Restate word for word the entries below, starting with the line with "O 0.726 7.991 5.25" and continuing through the line with "O 3.023 0.889 8.426". Include both of those lines and no others.

EXTRACTED INFORMATION section start

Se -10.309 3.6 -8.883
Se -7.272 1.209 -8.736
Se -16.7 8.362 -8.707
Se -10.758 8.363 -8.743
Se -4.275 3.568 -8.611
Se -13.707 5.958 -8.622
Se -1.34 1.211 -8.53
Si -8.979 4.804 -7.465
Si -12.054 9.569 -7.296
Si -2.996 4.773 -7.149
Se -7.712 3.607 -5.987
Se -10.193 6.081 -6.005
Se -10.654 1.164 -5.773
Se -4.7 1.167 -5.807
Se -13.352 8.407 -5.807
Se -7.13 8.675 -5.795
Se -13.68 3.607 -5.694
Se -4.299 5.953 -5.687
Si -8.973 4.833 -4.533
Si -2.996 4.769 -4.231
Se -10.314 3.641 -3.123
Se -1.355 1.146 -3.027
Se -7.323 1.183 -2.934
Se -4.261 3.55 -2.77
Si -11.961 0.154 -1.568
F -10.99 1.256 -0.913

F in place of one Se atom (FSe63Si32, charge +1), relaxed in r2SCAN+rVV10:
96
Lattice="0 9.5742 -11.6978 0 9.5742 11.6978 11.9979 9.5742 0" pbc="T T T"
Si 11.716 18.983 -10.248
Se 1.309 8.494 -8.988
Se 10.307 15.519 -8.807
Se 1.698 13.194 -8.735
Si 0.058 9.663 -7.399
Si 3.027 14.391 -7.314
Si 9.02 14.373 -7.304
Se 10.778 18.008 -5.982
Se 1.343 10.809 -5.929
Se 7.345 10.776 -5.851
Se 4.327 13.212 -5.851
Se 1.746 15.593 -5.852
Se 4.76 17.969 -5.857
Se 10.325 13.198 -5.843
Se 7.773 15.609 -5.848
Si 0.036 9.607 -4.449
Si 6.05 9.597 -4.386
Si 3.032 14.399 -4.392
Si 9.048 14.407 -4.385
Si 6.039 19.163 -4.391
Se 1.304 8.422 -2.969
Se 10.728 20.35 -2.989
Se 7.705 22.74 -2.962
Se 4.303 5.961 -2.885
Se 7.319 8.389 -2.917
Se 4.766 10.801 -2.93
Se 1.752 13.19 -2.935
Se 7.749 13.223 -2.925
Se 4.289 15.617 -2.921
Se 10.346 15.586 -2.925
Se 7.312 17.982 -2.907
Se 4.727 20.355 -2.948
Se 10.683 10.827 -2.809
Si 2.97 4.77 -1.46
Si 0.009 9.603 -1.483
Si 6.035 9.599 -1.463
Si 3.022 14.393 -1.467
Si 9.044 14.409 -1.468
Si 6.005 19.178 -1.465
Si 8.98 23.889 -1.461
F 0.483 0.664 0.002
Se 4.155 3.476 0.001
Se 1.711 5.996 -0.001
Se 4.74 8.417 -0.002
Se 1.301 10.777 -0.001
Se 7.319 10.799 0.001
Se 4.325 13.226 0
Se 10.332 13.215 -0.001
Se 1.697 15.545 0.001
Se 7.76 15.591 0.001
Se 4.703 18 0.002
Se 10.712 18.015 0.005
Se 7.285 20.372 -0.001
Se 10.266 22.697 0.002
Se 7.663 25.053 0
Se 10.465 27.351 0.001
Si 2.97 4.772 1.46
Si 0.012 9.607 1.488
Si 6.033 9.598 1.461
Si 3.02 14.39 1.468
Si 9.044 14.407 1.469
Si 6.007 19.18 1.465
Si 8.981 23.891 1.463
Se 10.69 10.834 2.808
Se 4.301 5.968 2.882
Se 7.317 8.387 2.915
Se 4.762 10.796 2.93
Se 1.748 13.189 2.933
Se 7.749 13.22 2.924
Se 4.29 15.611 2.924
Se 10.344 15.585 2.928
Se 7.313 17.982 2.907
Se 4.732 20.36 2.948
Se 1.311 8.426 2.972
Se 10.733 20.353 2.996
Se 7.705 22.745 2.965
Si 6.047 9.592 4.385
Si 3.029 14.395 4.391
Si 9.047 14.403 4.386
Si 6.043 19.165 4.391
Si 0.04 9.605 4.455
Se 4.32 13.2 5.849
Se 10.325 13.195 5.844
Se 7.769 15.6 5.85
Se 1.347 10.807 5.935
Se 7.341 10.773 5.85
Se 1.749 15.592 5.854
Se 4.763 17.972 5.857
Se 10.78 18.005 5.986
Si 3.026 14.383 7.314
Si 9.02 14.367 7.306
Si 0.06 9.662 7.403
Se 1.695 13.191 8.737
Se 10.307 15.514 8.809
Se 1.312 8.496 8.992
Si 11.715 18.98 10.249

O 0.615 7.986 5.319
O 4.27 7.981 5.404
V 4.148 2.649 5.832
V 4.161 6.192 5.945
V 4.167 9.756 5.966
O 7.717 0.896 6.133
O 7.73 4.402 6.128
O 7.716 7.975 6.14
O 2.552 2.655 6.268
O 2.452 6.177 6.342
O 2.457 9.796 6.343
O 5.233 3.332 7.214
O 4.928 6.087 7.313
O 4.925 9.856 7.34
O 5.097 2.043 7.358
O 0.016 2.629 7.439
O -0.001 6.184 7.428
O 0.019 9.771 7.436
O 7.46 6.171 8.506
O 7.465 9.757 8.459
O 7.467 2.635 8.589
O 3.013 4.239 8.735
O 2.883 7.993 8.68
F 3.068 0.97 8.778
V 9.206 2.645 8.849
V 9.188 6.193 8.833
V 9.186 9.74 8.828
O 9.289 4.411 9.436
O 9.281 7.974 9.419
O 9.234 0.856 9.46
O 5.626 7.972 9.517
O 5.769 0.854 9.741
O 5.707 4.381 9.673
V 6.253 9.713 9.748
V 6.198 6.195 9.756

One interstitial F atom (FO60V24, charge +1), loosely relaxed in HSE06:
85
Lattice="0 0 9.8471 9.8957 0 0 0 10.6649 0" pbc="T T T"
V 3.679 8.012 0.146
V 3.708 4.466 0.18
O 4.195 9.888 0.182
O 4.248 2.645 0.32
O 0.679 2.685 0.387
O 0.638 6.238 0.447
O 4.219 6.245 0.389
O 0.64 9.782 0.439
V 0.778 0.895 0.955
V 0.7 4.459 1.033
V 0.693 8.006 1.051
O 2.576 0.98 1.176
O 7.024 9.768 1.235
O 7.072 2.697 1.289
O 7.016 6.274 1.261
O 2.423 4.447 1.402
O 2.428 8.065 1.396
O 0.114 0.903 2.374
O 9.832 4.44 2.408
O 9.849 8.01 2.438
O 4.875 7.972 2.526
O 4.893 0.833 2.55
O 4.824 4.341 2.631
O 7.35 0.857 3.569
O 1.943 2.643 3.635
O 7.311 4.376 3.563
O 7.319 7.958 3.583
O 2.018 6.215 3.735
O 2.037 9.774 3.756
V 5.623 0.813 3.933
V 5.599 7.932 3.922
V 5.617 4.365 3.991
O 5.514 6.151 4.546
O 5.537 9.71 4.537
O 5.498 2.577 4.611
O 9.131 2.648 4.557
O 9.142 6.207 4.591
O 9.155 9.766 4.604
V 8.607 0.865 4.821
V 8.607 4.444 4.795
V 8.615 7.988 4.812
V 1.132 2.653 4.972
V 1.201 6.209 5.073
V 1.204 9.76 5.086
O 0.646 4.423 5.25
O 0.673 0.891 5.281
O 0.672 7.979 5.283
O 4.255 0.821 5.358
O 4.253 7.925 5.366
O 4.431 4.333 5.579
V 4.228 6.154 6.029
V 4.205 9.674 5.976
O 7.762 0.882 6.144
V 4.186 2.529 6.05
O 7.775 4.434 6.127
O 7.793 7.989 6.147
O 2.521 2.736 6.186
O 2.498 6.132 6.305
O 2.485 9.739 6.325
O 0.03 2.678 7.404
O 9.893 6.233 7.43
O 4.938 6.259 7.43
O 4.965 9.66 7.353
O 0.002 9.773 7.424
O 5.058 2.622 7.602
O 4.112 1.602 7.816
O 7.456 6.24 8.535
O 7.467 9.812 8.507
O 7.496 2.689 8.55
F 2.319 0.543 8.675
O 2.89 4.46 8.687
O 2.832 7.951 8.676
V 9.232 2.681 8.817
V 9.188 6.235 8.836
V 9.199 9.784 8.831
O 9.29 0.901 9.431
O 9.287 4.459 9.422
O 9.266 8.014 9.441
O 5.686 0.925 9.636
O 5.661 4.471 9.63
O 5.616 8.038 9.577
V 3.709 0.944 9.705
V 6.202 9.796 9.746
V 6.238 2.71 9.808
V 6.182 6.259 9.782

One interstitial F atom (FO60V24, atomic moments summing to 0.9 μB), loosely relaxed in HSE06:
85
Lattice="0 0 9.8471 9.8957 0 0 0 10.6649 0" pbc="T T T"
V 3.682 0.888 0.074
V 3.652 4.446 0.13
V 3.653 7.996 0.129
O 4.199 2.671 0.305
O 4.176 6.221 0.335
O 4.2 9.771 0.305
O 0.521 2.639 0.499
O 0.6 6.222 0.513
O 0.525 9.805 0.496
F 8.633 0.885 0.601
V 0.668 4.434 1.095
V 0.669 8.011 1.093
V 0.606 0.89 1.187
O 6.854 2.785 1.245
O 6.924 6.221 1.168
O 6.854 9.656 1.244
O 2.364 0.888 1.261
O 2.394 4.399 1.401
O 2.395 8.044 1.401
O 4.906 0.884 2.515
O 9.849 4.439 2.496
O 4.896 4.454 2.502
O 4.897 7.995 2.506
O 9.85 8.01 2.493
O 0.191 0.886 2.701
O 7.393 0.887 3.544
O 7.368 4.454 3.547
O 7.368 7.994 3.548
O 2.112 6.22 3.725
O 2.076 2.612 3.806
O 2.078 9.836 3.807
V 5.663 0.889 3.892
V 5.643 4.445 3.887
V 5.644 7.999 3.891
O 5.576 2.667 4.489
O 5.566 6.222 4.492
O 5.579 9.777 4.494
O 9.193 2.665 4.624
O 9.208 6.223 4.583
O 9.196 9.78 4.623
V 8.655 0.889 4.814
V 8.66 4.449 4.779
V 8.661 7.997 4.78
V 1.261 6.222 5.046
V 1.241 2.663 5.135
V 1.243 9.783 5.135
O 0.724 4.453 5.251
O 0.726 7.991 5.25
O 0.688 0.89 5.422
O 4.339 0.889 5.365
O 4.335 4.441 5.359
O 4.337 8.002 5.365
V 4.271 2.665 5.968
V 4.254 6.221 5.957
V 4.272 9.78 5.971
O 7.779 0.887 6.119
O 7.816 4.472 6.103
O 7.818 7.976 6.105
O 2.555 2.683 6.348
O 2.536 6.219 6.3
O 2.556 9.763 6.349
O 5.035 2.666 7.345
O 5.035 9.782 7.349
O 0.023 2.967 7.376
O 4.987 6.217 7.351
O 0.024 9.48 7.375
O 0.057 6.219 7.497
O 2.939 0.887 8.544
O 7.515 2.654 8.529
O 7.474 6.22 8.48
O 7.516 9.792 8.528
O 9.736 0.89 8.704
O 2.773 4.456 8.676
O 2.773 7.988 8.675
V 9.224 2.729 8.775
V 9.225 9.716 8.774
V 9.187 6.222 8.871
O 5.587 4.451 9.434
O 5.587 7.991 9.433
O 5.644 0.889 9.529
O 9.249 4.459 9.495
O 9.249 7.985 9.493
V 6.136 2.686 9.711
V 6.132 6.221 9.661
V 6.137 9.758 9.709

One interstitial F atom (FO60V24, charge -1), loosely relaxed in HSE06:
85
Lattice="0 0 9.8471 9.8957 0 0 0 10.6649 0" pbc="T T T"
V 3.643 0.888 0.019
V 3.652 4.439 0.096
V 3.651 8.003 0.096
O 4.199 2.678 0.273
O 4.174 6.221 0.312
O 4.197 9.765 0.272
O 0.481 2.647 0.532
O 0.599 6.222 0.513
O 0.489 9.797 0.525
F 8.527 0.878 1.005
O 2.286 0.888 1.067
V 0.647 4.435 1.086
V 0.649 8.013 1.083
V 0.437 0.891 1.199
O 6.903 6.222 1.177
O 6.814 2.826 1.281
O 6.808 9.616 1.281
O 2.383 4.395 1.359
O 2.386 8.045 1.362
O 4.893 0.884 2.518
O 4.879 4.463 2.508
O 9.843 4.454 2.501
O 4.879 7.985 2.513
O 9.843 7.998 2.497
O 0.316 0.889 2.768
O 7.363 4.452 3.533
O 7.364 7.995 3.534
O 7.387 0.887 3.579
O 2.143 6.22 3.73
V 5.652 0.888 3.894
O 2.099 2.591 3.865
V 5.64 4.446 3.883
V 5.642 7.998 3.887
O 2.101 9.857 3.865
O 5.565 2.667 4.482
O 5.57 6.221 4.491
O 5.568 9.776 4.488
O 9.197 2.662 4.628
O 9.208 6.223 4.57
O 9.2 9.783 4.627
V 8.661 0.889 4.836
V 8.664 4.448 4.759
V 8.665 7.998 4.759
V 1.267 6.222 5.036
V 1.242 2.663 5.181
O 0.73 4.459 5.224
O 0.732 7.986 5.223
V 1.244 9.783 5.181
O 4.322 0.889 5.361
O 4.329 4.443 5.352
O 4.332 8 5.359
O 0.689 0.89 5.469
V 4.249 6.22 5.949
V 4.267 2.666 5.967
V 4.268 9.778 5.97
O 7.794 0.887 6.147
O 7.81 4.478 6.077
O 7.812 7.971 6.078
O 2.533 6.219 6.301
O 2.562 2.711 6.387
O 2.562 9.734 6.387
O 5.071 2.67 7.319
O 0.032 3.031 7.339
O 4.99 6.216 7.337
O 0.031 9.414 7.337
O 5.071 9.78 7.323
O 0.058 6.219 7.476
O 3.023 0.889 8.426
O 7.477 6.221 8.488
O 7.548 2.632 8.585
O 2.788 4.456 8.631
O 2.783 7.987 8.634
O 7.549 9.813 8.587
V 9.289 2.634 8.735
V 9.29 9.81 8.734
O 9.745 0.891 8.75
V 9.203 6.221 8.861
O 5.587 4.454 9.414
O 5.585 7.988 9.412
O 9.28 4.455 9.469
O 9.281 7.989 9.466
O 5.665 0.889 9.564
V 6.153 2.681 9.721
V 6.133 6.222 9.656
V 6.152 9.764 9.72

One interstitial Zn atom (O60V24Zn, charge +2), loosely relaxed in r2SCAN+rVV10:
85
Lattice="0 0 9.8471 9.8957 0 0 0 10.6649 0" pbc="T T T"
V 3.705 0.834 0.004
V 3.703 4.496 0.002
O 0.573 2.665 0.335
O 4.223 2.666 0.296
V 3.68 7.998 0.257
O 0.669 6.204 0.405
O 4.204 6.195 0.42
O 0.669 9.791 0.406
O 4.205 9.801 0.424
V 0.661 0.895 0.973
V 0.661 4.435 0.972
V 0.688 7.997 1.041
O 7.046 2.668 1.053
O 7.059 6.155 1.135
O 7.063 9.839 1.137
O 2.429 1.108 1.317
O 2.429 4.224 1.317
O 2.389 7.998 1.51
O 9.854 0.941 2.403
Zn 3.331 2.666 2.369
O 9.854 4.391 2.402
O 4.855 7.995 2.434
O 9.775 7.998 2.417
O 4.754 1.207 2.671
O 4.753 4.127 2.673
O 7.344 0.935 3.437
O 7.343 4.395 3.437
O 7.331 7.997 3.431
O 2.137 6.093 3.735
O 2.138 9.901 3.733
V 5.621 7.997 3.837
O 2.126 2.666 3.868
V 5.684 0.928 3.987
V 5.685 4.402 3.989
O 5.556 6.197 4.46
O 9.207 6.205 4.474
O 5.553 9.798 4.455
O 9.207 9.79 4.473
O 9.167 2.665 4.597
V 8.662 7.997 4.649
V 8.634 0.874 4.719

EXTRACTED INFORMATION section end

= RESULT OF THE EXERCISE =
O 0.726 7.991 5.25
O 0.688 0.89 5.422
O 4.339 0.889 5.365
O 4.335 4.441 5.359
O 4.337 8.002 5.365
V 4.271 2.665 5.968
V 4.254 6.221 5.957
V 4.272 9.78 5.971
O 7.779 0.887 6.119
O 7.816 4.472 6.103
O 7.818 7.976 6.105
O 2.555 2.683 6.348
O 2.536 6.219 6.3
O 2.556 9.763 6.349
O 5.035 2.666 7.345
O 5.035 9.782 7.349
O 0.023 2.967 7.376
O 4.987 6.217 7.351
O 0.024 9.48 7.375
O 0.057 6.219 7.497
O 2.939 0.887 8.544
O 7.515 2.654 8.529
O 7.474 6.22 8.48
O 7.516 9.792 8.528
O 9.736 0.89 8.704
O 2.773 4.456 8.676
O 2.773 7.988 8.675
V 9.224 2.729 8.775
V 9.225 9.716 8.774
V 9.187 6.222 8.871
O 5.587 4.451 9.434
O 5.587 7.991 9.433
O 5.644 0.889 9.529
O 9.249 4.459 9.495
O 9.249 7.985 9.493
V 6.136 2.686 9.711
V 6.132 6.221 9.661
V 6.137 9.758 9.709

One interstitial F atom (FO60V24, charge -1), loosely relaxed in HSE06:
85
Lattice="0 0 9.8471 9.8957 0 0 0 10.6649 0" pbc="T T T"
V 3.643 0.888 0.019
V 3.652 4.439 0.096
V 3.651 8.003 0.096
O 4.199 2.678 0.273
O 4.174 6.221 0.312
O 4.197 9.765 0.272
O 0.481 2.647 0.532
O 0.599 6.222 0.513
O 0.489 9.797 0.525
F 8.527 0.878 1.005
O 2.286 0.888 1.067
V 0.647 4.435 1.086
V 0.649 8.013 1.083
V 0.437 0.891 1.199
O 6.903 6.222 1.177
O 6.814 2.826 1.281
O 6.808 9.616 1.281
O 2.383 4.395 1.359
O 2.386 8.045 1.362
O 4.893 0.884 2.518
O 4.879 4.463 2.508
O 9.843 4.454 2.501
O 4.879 7.985 2.513
O 9.843 7.998 2.497
O 0.316 0.889 2.768
O 7.363 4.452 3.533
O 7.364 7.995 3.534
O 7.387 0.887 3.579
O 2.143 6.22 3.73
V 5.652 0.888 3.894
O 2.099 2.591 3.865
V 5.64 4.446 3.883
V 5.642 7.998 3.887
O 2.101 9.857 3.865
O 5.565 2.667 4.482
O 5.57 6.221 4.491
O 5.568 9.776 4.488
O 9.197 2.662 4.628
O 9.208 6.223 4.57
O 9.2 9.783 4.627
V 8.661 0.889 4.836
V 8.664 4.448 4.759
V 8.665 7.998 4.759
V 1.267 6.222 5.036
V 1.242 2.663 5.181
O 0.73 4.459 5.224
O 0.732 7.986 5.223
V 1.244 9.783 5.181
O 4.322 0.889 5.361
O 4.329 4.443 5.352
O 4.332 8 5.359
O 0.689 0.89 5.469
V 4.249 6.22 5.949
V 4.267 2.666 5.967
V 4.268 9.778 5.97
O 7.794 0.887 6.147
O 7.81 4.478 6.077
O 7.812 7.971 6.078
O 2.533 6.219 6.301
O 2.562 2.711 6.387
O 2.562 9.734 6.387
O 5.071 2.67 7.319
O 0.032 3.031 7.339
O 4.99 6.216 7.337
O 0.031 9.414 7.337
O 5.071 9.78 7.323
O 0.058 6.219 7.476
O 3.023 0.889 8.426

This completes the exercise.